**HOW TO COMPLETE THIS TASK:** Below are the records; copy exactly the stretch from the line containing "13.610 | 29 |" through the line containing "13.224 | 38 |", both ends included, and nothing else.

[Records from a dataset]
<<<<

# Phonons of F1-1 in DFT: SrNb5Pt3

Calculated with VASP (r²SCAN+rVV10) and phonopy.

## The displacements

| Run | Atom | Displacement (Å) | Energy above the undisplaced cell (meV) | Restoring force over displacement (eV/Å²) | Electronic steps |
| --- | --- | --- | --- | --- | --- |
| 1 | Sr 1 | 0.0139 −0.0144 0.0000 | 1.46 | 5.257 | 79 |
| 2 | Sr 1 | 0.0139 0.0144 0.0000 | 1.30 | 5.253 | 50 |
| 3 | Sr 1 | 0.0020 0.0021 0.0198 | 0.60 | 4.285 | 54 |
| 4 | Sr 3 | 0.0139 −0.0144 0.0000 | 0.75 | 5.130 | 48 |
| 5 | Sr 3 | 0.0139 0.0144 0.0000 | 0.68 | 5.143 | 33 |
| 6 | Sr 3 | 0.0020 0.0021 0.0198 | 0.41 | 4.034 | 32 |
| 7 | Sr 5 | 0.0139 −0.0144 0.0000 | 1.14 | 5.079 | 36 |
| 8 | Sr 5 | 0.0139 0.0144 0.0000 | 1.36 | 5.047 | 33 |
| 9 | Sr 5 | 0.0020 0.0021 0.0198 | 0.30 | 4.092 | 40 |
| 10 | Sr 7 | 0.0139 −0.0144 0.0000 | 0.69 | 4.956 | 40 |
| 11 | Sr 7 | 0.0139 0.0144 0.0000 | 0.85 | 4.953 | 36 |
| 12 | Sr 7 | 0.0020 0.0021 0.0198 | 0.36 | 4.088 | 33 |
| 13 | Nb 9 | 0.0139 −0.0144 0.0000 | 2.68 | 13.201 | 80 |
| 14 | Nb 9 | 0.0139 0.0144 0.0000 | 2.81 | 13.267 | 55 |
| 15 | Nb 9 | 0.0020 0.0021 0.0198 | 2.98 | 13.483 | 32 |
| 16 | Nb 11 | 0.0139 −0.0144 0.0000 | 2.52 | 12.149 | 41 |
| 17 | Nb 11 | 0.0139 0.0144 0.0000 | 2.68 | 12.129 | 58 |
| 18 | Nb 11 | 0.0020 0.0021 0.0198 | 2.52 | 8.331 | 33 |
| 19 | Nb 13 | 0.0139 −0.0144 0.0000 | 1.96 | 9.480 | 38 |
| 20 | Nb 13 | 0.0139 0.0144 0.0000 | 1.81 | 9.492 | 36 |
| 21 | Nb 13 | 0.0020 0.0021 0.0198 | 2.55 | 8.249 | 38 |
| 22 | Nb 15 | 0.0139 −0.0144 0.0000 | 2.84 | 12.523 | 38 |
| 23 | Nb 15 | 0.0139 0.0144 0.0000 | 2.27 | 12.456 | 53 |
| 24 | Nb 15 | 0.0020 0.0021 0.0198 | 3.82 | 14.237 | 36 |
| 25 | Nb 17 | 0.0139 −0.0144 0.0000 | 2.78 | 9.951 | 38 |
| 26 | Nb 17 | 0.0139 0.0144 0.0000 | 2.73 | 9.954 | 48 |
| 27 | Nb 17 | 0.0020 0.0021 0.0198 | 1.34 | 11.177 | 33 |
| 28 | Nb 19 | 0.0139 −0.0144 0.0000 | 2.22 | 13.244 | 39 |
| 29 | Nb 19 | 0.0139 0.0144 0.0000 | 2.52 | 13.283 | 75 |
| 30 | Nb 19 | 0.0020 0.0021 0.0198 | 2.68 | 12.871 | 53 |
| 31 | Nb 21 | 0.0139 −0.0144 0.0000 | 2.60 | 13.000 | 54 |
| 32 | Nb 21 | 0.0139 0.0144 0.0000 | 2.46 | 12.870 | 32 |
| 33 | Nb 21 | 0.0020 0.0021 0.0198 | 2.63 | 9.015 | 40 |
| 35 | Nb 23 | 0.0139 0.0144 0.0000 | 1.81 | 9.650 | 56 |
| 36 | Nb 23 | 0.0020 0.0021 0.0198 | 2.47 | 8.576 | 36 |
| 37 | Nb 25 | 0.0139 −0.0144 0.0000 | 1.37 | 9.986 | 33 |
| 38 | Nb 25 | 0.0139 0.0144 0.0000 | 1.02 | 9.979 | 35 |
| 39 | Nb 25 | 0.0020 0.0021 0.0198 | 1.05 | 11.158 | 46 |
| 40 | Nb 27 | 0.0139 −0.0144 0.0000 | 2.56 | 12.591 | 32 |
| 41 | Nb 27 | 0.0139 0.0144 0.0000 | 2.42 | 12.524 | 39 |
| 42 | Nb 27 | 0.0020 0.0021 0.0198 | 3.00 | 12.715 | 45 |
| 43 | Nb 29 | 0.0139 −0.0144 0.0000 | 2.16 | 11.171 | 55 |
| 44 | Nb 29 | 0.0139 0.0144 0.0000 | 2.12 | 11.039 | 79 |
| 45 | Nb 29 | 0.0020 0.0021 0.0198 | 2.54 | 11.179 | 63 |
| 46 | Nb 31 | 0.0139 −0.0144 0.0000 | 2.77 | 12.314 | 58 |
| 47 | Nb 31 | 0.0139 0.0144 0.0000 | 2.33 | 12.305 | 46 |
| 49 | Nb 33 | 0.0139 −0.0144 0.0000 | 1.34 | 10.709 | 54 |
| 50 | Nb 33 | 0.0139 0.0144 0.0000 | 1.50 | 10.789 | 32 |
| 51 | Nb 33 | 0.0020 0.0021 0.0198 | 2.62 | 9.042 | 86 |
| 52 | Nb 35 | 0.0139 −0.0144 0.0000 | 2.13 | 12.463 | 39 |
| 53 | Nb 35 | 0.0139 0.0144 0.0000 | 2.63 | 12.359 | 32 |
| 54 | Nb 35 | 0.0020 0.0021 0.0198 | 3.79 | 14.097 | 55 |
| 55 | Nb 37 | 0.0139 −0.0144 0.0000 | 2.97 | 10.228 | 50 |
| 56 | Nb 37 | 0.0139 0.0144 0.0000 | 3.10 | 10.180 | 34 |
| 57 | Nb 37 | 0.0020 0.0021 0.0198 | 0.61 | 11.211 | 66 |
| 58 | Nb 39 | 0.0139 −0.0144 0.0000 | 2.38 | 11.061 | 40 |
| 59 | Nb 39 | 0.0139 0.0144 0.0000 | 2.21 | 11.153 | 50 |
| 60 | Nb 39 | 0.0020 0.0021 0.0198 | 2.32 | 11.376 | 32 |
| 61 | Nb 41 | 0.0139 −0.0144 0.0000 | 2.54 | 13.020 | 34 |
| 62 | Nb 41 | 0.0139 0.0144 0.0000 | 2.62 | 13.051 | 33 |
| 63 | Nb 41 | 0.0020 0.0021 0.0198 | 2.88 | 9.126 | 37 |
| 64 | Nb 43 | 0.0139 −0.0144 0.0000 | 2.61 | 10.565 | 39 |
| 65 | Nb 43 | 0.0139 0.0144 0.0000 | 2.99 | 10.642 | 80 |
| 66 | Nb 43 | 0.0020 0.0021 0.0198 | 2.54 | 8.544 | 49 |
| 67 | Nb 45 | 0.0139 −0.0144 0.0000 | 1.05 | 10.129 | 60 |
| 68 | Nb 45 | 0.0139 0.0144 0.0000 | 0.97 | 10.040 | 23 |
| 69 | Nb 45 | 0.0020 0.0021 0.0198 | 0.43 | 11.376 | 25 |
| 70 | Nb 47 | 0.0139 −0.0144 0.0000 | 2.58 | 12.551 | 35 |
| 71 | Nb 47 | 0.0139 0.0144 0.0000 | 2.51 | 12.524 | 88 |
| 72 | Nb 47 | 0.0020 0.0021 0.0198 | 2.64 | 12.759 | 39 |
| 73 | Pt 49 | 0.0139 −0.0144 0.0000 | 0.78 | 5.256 | 51 |
| 74 | Pt 49 | 0.0139 0.0144 0.0000 | 0.80 | 5.235 | 63 |
| 75 | Pt 49 | 0.0020 0.0021 0.0198 | 0.87 | 7.425 | 45 |
| 76 | Pt 51 | 0.0139 −0.0144 0.0000 | 1.16 | 4.742 | 35 |
| 77 | Pt 51 | 0.0139 0.0144 0.0000 | 0.95 | 4.813 | 55 |
| 78 | Pt 51 | 0.0020 0.0021 0.0198 | 1.69 | 7.930 | 49 |
| 79 | Pt 53 | 0.0139 −0.0144 0.0000 | 1.41 | 8.901 | 36 |
| 80 | Pt 53 | 0.0139 0.0144 0.0000 | 2.09 | 8.629 | 32 |
| 81 | Pt 53 | 0.0020 0.0021 0.0198 | 1.57 | 8.881 | 45 |
| 82 | Pt 55 | 0.0139 −0.0144 0.0000 | 1.18 | 5.281 | 25 |
| 83 | Pt 55 | 0.0139 0.0144 0.0000 | 1.26 | 5.286 | 33 |
| 84 | Pt 55 | 0.0020 0.0021 0.0198 | 1.11 | 7.666 | 30 |
| 85 | Pt 57 | 0.0139 −0.0144 0.0000 | 0.66 | 5.357 | 38 |
| 86 | Pt 57 | 0.0139 0.0144 0.0000 | 1.27 | 5.412 | 60 |
| 87 | Pt 57 | 0.0020 0.0021 0.0198 | 0.38 | 6.312 | 33 |
| 89 | Pt 59 | 0.0139 0.0144 0.0000 | 2.09 | 8.575 | 51 |
| 90 | Pt 59 | 0.0020 0.0021 0.0198 | 1.55 | 7.499 | 74 |
| 91 | Pt 61 | 0.0139 −0.0144 0.0000 | 1.10 | 5.534 | 37 |
| 92 | Pt 61 | 0.0139 0.0144 0.0000 | 1.22 | 5.498 | 33 |
| 93 | Pt 61 | 0.0020 0.0021 0.0198 | 1.27 | 7.053 | 53 |
| 94 | Pt 63 | 0.0139 −0.0144 0.0000 | 0.95 | 4.751 | 29 |
| 95 | Pt 63 | 0.0139 0.0144 0.0000 | 1.01 | 4.737 | 36 |
| 96 | Pt 63 | 0.0020 0.0021 0.0198 | 1.73 | 7.758 | 30 |
| 97 | Pt 65 | 0.0139 −0.0144 0.0000 | 2.10 | 8.643 | 53 |
| 98 | Pt 65 | 0.0139 0.0144 0.0000 | 1.56 | 8.918 | 26 |
| 99 | Pt 65 | 0.0020 0.0021 0.0198 | 1.66 | 9.571 | 33 |
| 100 | Pt 67 | 0.0139 −0.0144 0.0000 | 0.92 | 5.587 | 35 |
| 101 | Pt 67 | 0.0139 0.0144 0.0000 | 1.15 | 5.587 | 30 |
| 102 | Pt 67 | 0.0020 0.0021 0.0198 | 1.27 | 7.196 | 99 |
| 103 | Pt 69 | 0.0139 −0.0144 0.0000 | 1.33 | 5.440 | 39 |
| 104 | Pt 69 | 0.0139 0.0144 0.0000 | 0.71 | 5.383 | 63 |
| 105 | Pt 69 | 0.0020 0.0021 0.0198 | 0.40 | 6.418 | 27 |
| 106 | Pt 71 | 0.0139 −0.0144 0.0000 | 2.06 | 8.594 | 58 |
| 107 | Pt 71 | 0.0139 0.0144 0.0000 | 1.29 | 8.307 | 43 |
| 108 | Pt 71 | 0.0020 0.0021 0.0198 | 1.82 | 7.741 | 33 |
| 109 | Sr 1 | −0.0139 0.0144 −0.0000 | 0.71 | 5.270 | 33 |
| 110 | Sr 1 | −0.0139 −0.0144 −0.0000 | 0.68 | 5.242 | 39 |
| 111 | Sr 1 | −0.0020 −0.0021 −0.0198 | 1.10 | 4.256 | 55 |
| 112 | Sr 3 | −0.0139 0.0144 −0.0000 | 1.29 | 5.132 | 69 |
| 113 | Sr 3 | −0.0139 −0.0144 −0.0000 | 1.44 | 5.126 | 56 |
| 114 | Sr 3 | −0.0020 −0.0021 −0.0198 | 1.19 | 4.067 | 34 |
| 116 | Sr 5 | −0.0139 −0.0144 −0.0000 | 0.66 | 5.099 | 43 |
| 117 | Sr 5 | −0.0020 −0.0021 −0.0198 | 1.33 | 4.210 | 45 |
| 118 | Sr 7 | −0.0139 0.0144 −0.0000 | 1.29 | 4.953 | 36 |
| 119 | Sr 7 | −0.0139 −0.0144 −0.0000 | 1.10 | 4.937 | 60 |
| 120 | Sr 7 | −0.0020 −0.0021 −0.0198 | 1.41 | 4.047 | 33 |
| 121 | Nb 9 | −0.0139 0.0144 −0.0000 | 2.63 | 13.287 | 29 |
| 122 | Nb 9 | −0.0139 −0.0144 −0.0000 | 2.51 | 13.324 | 45 |
| 123 | Nb 9 | −0.0020 −0.0021 −0.0198 | 2.43 | 13.610 | 29 |
| 124 | Nb 11 | −0.0139 0.0144 −0.0000 | 2.36 | 12.205 | 44 |
| 125 | Nb 11 | −0.0139 −0.0144 −0.0000 | 2.15 | 12.118 | 58 |
| 126 | Nb 11 | −0.0020 −0.0021 −0.0198 | 0.81 | 8.203 | 65 |
| 127 | Nb 13 | −0.0139 0.0144 −0.0000 | 1.85 | 9.650 | 79 |
| 128 | Nb 13 | −0.0139 −0.0144 −0.0000 | 1.99 | 9.564 | 43 |
| 129 | Nb 13 | −0.0020 −0.0021 −0.0198 | 0.63 | 8.259 | 40 |
| 130 | Nb 15 | −0.0139 0.0144 −0.0000 | 2.15 | 12.484 | 48 |
| 131 | Nb 15 | −0.0139 −0.0144 −0.0000 | 2.67 | 12.423 | 58 |
| 132 | Nb 15 | −0.0020 −0.0021 −0.0198 | 1.90 | 14.302 | 46 |
| 133 | Nb 17 | −0.0139 0.0144 −0.0000 | 1.12 | 9.925 | 31 |
| 134 | Nb 17 | −0.0139 −0.0144 −0.0000 | 1.27 | 9.929 | 79 |
| 135 | Nb 17 | −0.0020 −0.0021 −0.0198 | 3.18 | 11.047 | 56 |
| 136 | Nb 19 | −0.0139 0.0144 −0.0000 | 2.88 | 13.192 | 51 |
| 137 | Nb 19 | −0.0139 −0.0144 −0.0000 | 2.79 | 13.224 | 38 |
| 138 | Nb 19 | −0.0020 −0.0021 −0.0198 | 2.46 | 12.759 | 54 |
| 139 | Nb 21 | −0.0139 0.0144 −0.0000 | 2.50 | 12.848 | 36 |
| 140 | Nb 21 | −0.0139 −0.0144 −0.0000 | 2.70 | 12.904 | 43 |
| 141 | Nb 21 | −0.0020 −0.0021 −0.0198 | 1.01 | 9.087 | 53 |
| 142 | Nb 23 | −0.0139 0.0144 −0.0000 | 1.82 | 9.348 | 34 |
| 143 | Nb 23 | −0.0139 −0.0144 −0.0000 | 2.02 | 9.473 | 36 |
| 144 | Nb 23 | −0.0020 −0.0021 −0.0198 | 0.95 | 8.521 | 41 |
| 145 | Nb 25 | −0.0139 0.0144 −0.0000 | 2.66 | 9.988 | 59 |
| 146 | Nb 25 | −0.0139 −0.0144 −0.0000 | 2.83 | 9.989 | 48 |
| 147 | Nb 25 | −0.0020 −0.0021 −0.0198 | 3.38 | 11.015 | 84 |
| 148 | Nb 27 | −0.0139 0.0144 −0.0000 | 2.44 | 12.516 | 40 |
| 149 | Nb 27 | −0.0139 −0.0144 −0.0000 | 2.61 | 12.598 | 85 |
| 150 | Nb 27 | −0.0020 −0.0021 −0.0198 | 2.08 | 12.686 | 35 |
| 151 | Nb 29 | −0.0139 0.0144 −0.0000 | 2.24 | 11.031 | 62 |
| 152 | Nb 29 | −0.0139 −0.0144 −0.0000 | 2.27 | 11.088 | 40 |
| 153 | Nb 29 | −0.0020 −0.0021 −0.0198 | 1.89 | 11.096 | 45 |
| 154 | Nb 31 | −0.0139 0.0144 −0.0000 | 2.18 | 12.215 | 57 |
| 155 | Nb 31 | −0.0139 −0.0144 −0.0000 | 2.58 | 12.214 | 48 |
| 156 | Nb 31 | −0.0020 −0.0021 −0.0198 | 0.73 | 8.225 | 33 |
| 157 | Nb 33 | −0.0139 0.0144 −0.0000 | 2.87 | 10.662 | 39 |
| 158 | Nb 33 | −0.0139 −0.0144 −0.0000 | 2.78 | 10.639 | 60 |
| 159 | Nb 33 | −0.0020 −0.0021 −0.0198 | 0.98 | 8.958 | 51 |
| 160 | Nb 35 | −0.0139 0.0144 −0.0000 | 2.84 | 12.544 | 52 |
| 161 | Nb 35 | −0.0139 −0.0144 −0.0000 | 2.17 | 12.445 | 30 |
| 162 | Nb 35 | −0.0020 −0.0021 −0.0198 | 1.91 | 14.178 | 49 |
| 163 | Nb 37 | −0.0139 0.0144 −0.0000 | 1.10 | 10.124 | 36 |
| 164 | Nb 37 | −0.0139 −0.0144 −0.0000 | 0.90 | 10.059 | 48 |
| 165 | Nb 37 | −0.0020 −0.0021 −0.0198 | 3.83 | 11.346 | 36 |
| 166 | Nb 39 | −0.0139 0.0144 −0.0000 | 2.10 | 11.163 | 39 |
| 167 | Nb 39 | −0.0139 −0.0144 −0.0000 | 2.23 | 11.064 | 56 |
| 168 | Nb 39 | −0.0020 −0.0021 −0.0198 | 2.15 | 11.278 | 5 |
| 169 | Nb 41 | −0.0139 0.0144 −0.0000 | 2.68 | 13.159 | 42 |
| 170 | Nb 41 | −0.0139 −0.0144 −0.0000 | 2.67 | 13.036 | 44 |
| 171 | Nb 41 | −0.0020 −0.0021 −0.0198 | 0.77 | 9.089 | 26 |
| 172 | Nb 43 | −0.0139 0.0144 −0.0000 | 1.67 | 10.596 | 33 |
| 173 | Nb 43 | −0.0139 −0.0144 −0.0000 | 1.26 | 10.678 | 48 |
| 174 | Nb 43 | −0.0020 −0.0021 −0.0198 | 0.89 | 8.608 | 27 |
| 175 | Nb 45 | −0.0139 0.0144 −0.0000 | 3.00 | 10.129 | 61 |
| 176 | Nb 45 | −0.0139 −0.0144 −0.0000 | 3.00 | 10.118 | 40 |
| 177 | Nb 45 | −0.0020 −0.0021 −0.0198 | 4.15 | 11.549 | 65 |
| 179 | Nb 47 | −0.0139 −0.0144 −0.0000 | 2.57 | 12.484 | 33 |
| 180 | Nb 47 | −0.0020 −0.0021 −0.0198 | 2.41 | 12.687 | 33 |
| 181 | Pt 49 | −0.0139 0.0144 −0.0000 | 1.26 | 5.237 | 32 |
| 182 | Pt 49 | −0.0139 −0.0144 −0.0000 | 1.33 | 5.186 | 43 |
| 183 | Pt 49 | −0.0020 −0.0021 −0.0198 | 2.15 | 7.793 | 94 |
| 184 | Pt 51 | −0.0139 0.0144 −0.0000 | 0.73 | 4.731 | 79 |
| 185 | Pt 51 | −0.0139 −0.0144 −0.0000 | 0.97 | 4.773 | 47 |
| 186 | Pt 51 | −0.0020 −0.0021 −0.0198 | 1.45 | 7.755 | 60 |
| 187 | Pt 53 | −0.0139 0.0144 −0.0000 | 2.18 | 8.666 | 33 |
| 188 | Pt 53 | −0.0139 −0.0144 −0.0000 | 1.35 | 8.857 | 32 |
| 189 | Pt 53 | −0.0020 −0.0021 −0.0198 | 2.00 | 8.890 | 54 |
| 190 | Pt 55 | −0.0139 0.0144 −0.0000 | 0.89 | 5.273 | 68 |
| 191 | Pt 55 | −0.0139 −0.0144 −0.0000 | 0.91 | 5.298 | 28 |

>>>>

**WRITTEN ANSWER:**
| 123 | Nb 9 | −0.0020 −0.0021 −0.0198 | 2.43 | 13.610 | 29 |
| 124 | Nb 11 | −0.0139 0.0144 −0.0000 | 2.36 | 12.205 | 44 |
| 125 | Nb 11 | −0.0139 −0.0144 −0.0000 | 2.15 | 12.118 | 58 |
| 126 | Nb 11 | −0.0020 −0.0021 −0.0198 | 0.81 | 8.203 | 65 |
| 127 | Nb 13 | −0.0139 0.0144 −0.0000 | 1.85 | 9.650 | 79 |
| 128 | Nb 13 | −0.0139 −0.0144 −0.0000 | 1.99 | 9.564 | 43 |
| 129 | Nb 13 | −0.0020 −0.0021 −0.0198 | 0.63 | 8.259 | 40 |
| 130 | Nb 15 | −0.0139 0.0144 −0.0000 | 2.15 | 12.484 | 48 |
| 131 | Nb 15 | −0.0139 −0.0144 −0.0000 | 2.67 | 12.423 | 58 |
| 132 | Nb 15 | −0.0020 −0.0021 −0.0198 | 1.90 | 14.302 | 46 |
| 133 | Nb 17 | −0.0139 0.0144 −0.0000 | 1.12 | 9.925 | 31 |
| 134 | Nb 17 | −0.0139 −0.0144 −0.0000 | 1.27 | 9.929 | 79 |
| 135 | Nb 17 | −0.0020 −0.0021 −0.0198 | 3.18 | 11.047 | 56 |
| 136 | Nb 19 | −0.0139 0.0144 −0.0000 | 2.88 | 13.192 | 51 |
| 137 | Nb 19 | −0.0139 −0.0144 −0.0000 | 2.79 | 13.224 | 38 |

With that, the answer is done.